**INSTRUCTIONS FOR THE TASK**
Your answer is the lines below, exactly, from the one that contains "[PBEsol] FLi2NaTe (P4/mmm, no." through the one that contains "[r2SCAN] Ag2HPS4 (P1, no.", both included.

**LISTED RECORDS**

First-principles data

[r2SCAN] AlCTaZr (P63mc, no. 186), (10-10) surface plane, slab thickness = 13.7 Å: work function = 3.9 eV
[optB88-vdW] CsSnFBr2 (P21/m), (010) surface, 6.6 Å film (remark: doubtful: the cells may differ in a second way, such as a distortion that only some of them made, so their differences needn't come from the stated change): electron affinity (EA) = 2.3 eV
[r2SCAN] tetragonal triuranium silicide, (101) surface plane, slab thickness = 9.7 Å: specific surface energy = 1.7 J/m2
[r2SCAN] Li2O4PbRb2 (C2/m, no. 12), (010) surface plane, slab thickness = 5.1 Å: average nearest-neighbour interatomic distance = 2.099 angstrom, film thickness (nucleus to nucleus) = 3.799 angstrom, minimum distance between any two atoms = 1.811 angstrom
[LDA] CsRbK2Pt2Te4 (C2) (remark: doubtful: it includes the strain energy of another functional's geometry): energy of mixing ΔE_mix (reference states: RbKPtTe2 and CsKPtTe2, both in space group Imm2) = 0.658 meV atom⁻¹
[PBEsol] thortveitite-type Ca2As2O7 (C2/m), Sn substituting for As, 1 in 6 (remark: doubtful: two programs disagree under PBEsol): ΔE_sub = 2.2 eV
[SevenNet-l3i5 (machine-learned potential)] AsBi5Y6 (C2/m, no. 12): K_0 = 54 GPa
[r²SCAN+SOC] ordered TaAs1.5P0.5 (C2/m, no. 12), Sb atom occupying an As lattice site (SbAs) (8-fold site), on 1 of 18 sublattice sites (remark: doubtful: it includes the strain energy of another functional's geometry): ΔE_sub = 1.0 eV
[PET-OMat-S (machine-learned potential)] ordered In0.6Al0.4As0.2Sb0.8 (Imm2, no. 44), neutral Sb-on-In antisite (SbIn) (site 3 of 3), pure-element reservoirs, 30-atom supercell: E_form = 1.3 eV
[r2SCAN] CrPS3Te, Mn substituting for Cr in a sheet, 1 in 6: work function = 5.0 eV
[r2SCAN] AsNbNi, slab cut parallel to the (100) plane, roughly 9 angstroms thick: work function = 4.9 eV
[HSE06] D022 titanium trialuminide, bismuth substitutional on aluminum (site 2 of 2), 1 in every 27 substituted: ΔE_sub = 1.2 eV
[r2SCAN] C5Hf5NTi (P2/m, no. 10): N(E) within ~0.4 eV of E_F = 0.152 states/eV per atom
[r²SCAN+D3(BJ)] Hf4ZrSe10 (C2/m) (remark: doubtful): electron effective mass m* = 0.50 m_e
[r2SCAN] Co3FePd3 (Imm2, no. 44), (010) surface plane, slab thickness = 8.9 Å: work function = 4.4 eV
[r2SCAN] BaBi2Zn2 (P-3m1, no. 164), In atom occupying a Zn lattice site (InZn), on 1 of 12 sublattice sites: N(E) within ~0.4 eV of E_F = 0.152 states/eV per atom
[HSEsol] CsF5Pb2 (I4/mmm, no. 139), (100) surface plane, slab thickness = 11.8 Å (remark: doubtful: the cell's symmetry or starting geometry may have kept it from a lower structure): electron affinity (EA) = 1.2 eV
[r2SCAN] trigonal silver fulminate (AgCNO): a-axis lattice constant = 15.57 angstrom, lattice constant c = 5.674 angstrom; vs experiment: a = 15.427, c = 5.726 Å (trigonal, single crystal, X-ray diffraction)
[LDA] Al3Cu4 (R3m, no. 160), Zn atom occupying an Al lattice site (ZnAl) (site 3 of 3), 8.33% Zn-doped: N(E) within ~0.4 eV of E_F = 0.290 states/eV per atom
[OFR2] CuGaLaNi (R3m, no. 160): N(E) within ~0.4 eV of E_F = 0.718 states/eV per atom
[HSE06] ordered In0.5Ga0.5As0.5Sb0.5 (Cm, no. 8): calculated highest occupied to lowest unoccupied eigenvalue gap = 0.174 eV
[EAM (force field)] AgCu (P4/nmm, no. 129), (001) surface plane, slab thickness = 14.0 Å: specific surface energy = 0.9 J/m2
[r2SCAN] Ag2BiSbSe4 (Imma): calculated E_g (direct) = 1.213 eV
[SOGGA] Nb4Pt (C2/m, no. 12), (100) surface plane, slab thickness = 6.6 Å (remark: doubtful: it includes the strain energy of another functional's geometry): specific surface energy = 3.7 J/m2
[HISS] chromium mononitride (CrN) (I4/mmm, no. 139), Cd atom occupying a Cr lattice site (CdCr), on 1 of 16 sublattice sites: net spin magnetic moment per cell = 2 μ_B, maximum local spin moment = 2.609 μ_B
[LAK] Na2AgCl3 (I4/mmm): calculated band-gap energy = 2.8 eV
[r²SCAN+SOC] ordered PbS0.4Se0.6 (Immm, no. 71): V/N = 28 A^3/atom
[PBEsol] FLi2NaTe (P4/mmm, no. 123): G_VRH = 25.36 GPa, VRH Young's modulus = 62.21 GPa, energy of mixing ΔE_mix (reference states: Na3TeF and Li3TeF, both in space group Pm-3m) = 48.62 meV atom⁻¹, Poisson's ratio (Hill) = 0.227, polycrystalline P-wave velocity = 4.437 km s⁻¹, transverse wave speed c_T in a polycrystalline solid = 2.638 km s⁻¹
[r²SCAN+SOC] TiSi4C5 (Imm2): calculated largest energy gap near the Fermi level = 1.533 eV, calculated highest occupied to lowest unoccupied eigenvalue gap = 1.533 eV
[HSE06] C2V3 (R-3c, no. 167), (0001) surface plane, slab thickness = 9.1 Å: calculated band-gap energy = 0.0 eV
[r2SCAN] Ag2HPS4 (P1, no. 1): ΔE_f = -0.3 eV atom⁻¹
[r²SCAN+D3(BJ)] ordered Hf0.6Ti0.4Se1.8Te0.2 (P3m1, no. 156): a-axis lattice constant = 3.697 angstrom, lattice constant c = 31.02 angstrom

**WRITTEN ANSWER**
[PBEsol] FLi2NaTe (P4/mmm, no. 123): G_VRH = 25.36 GPa, VRH Young's modulus = 62.21 GPa, energy of mixing ΔE_mix (reference states: Na3TeF and Li3TeF, both in space group Pm-3m) = 48.62 meV atom⁻¹, Poisson's ratio (Hill) = 0.227, polycrystalline P-wave velocity = 4.437 km s⁻¹, transverse wave speed c_T in a polycrystalline solid = 2.638 km s⁻¹
[r²SCAN+SOC] TiSi4C5 (Imm2): calculated largest energy gap near the Fermi level = 1.533 eV, calculated highest occupied to lowest unoccupied eigenvalue gap = 1.533 eV
[HSE06] C2V3 (R-3c, no. 167), (0001) surface plane, slab thickness = 9.1 Å: calculated band-gap energy = 0.0 eV
[r2SCAN] Ag2HPS4 (P1, no. 1): ΔE_f = -0.3 eV atom⁻¹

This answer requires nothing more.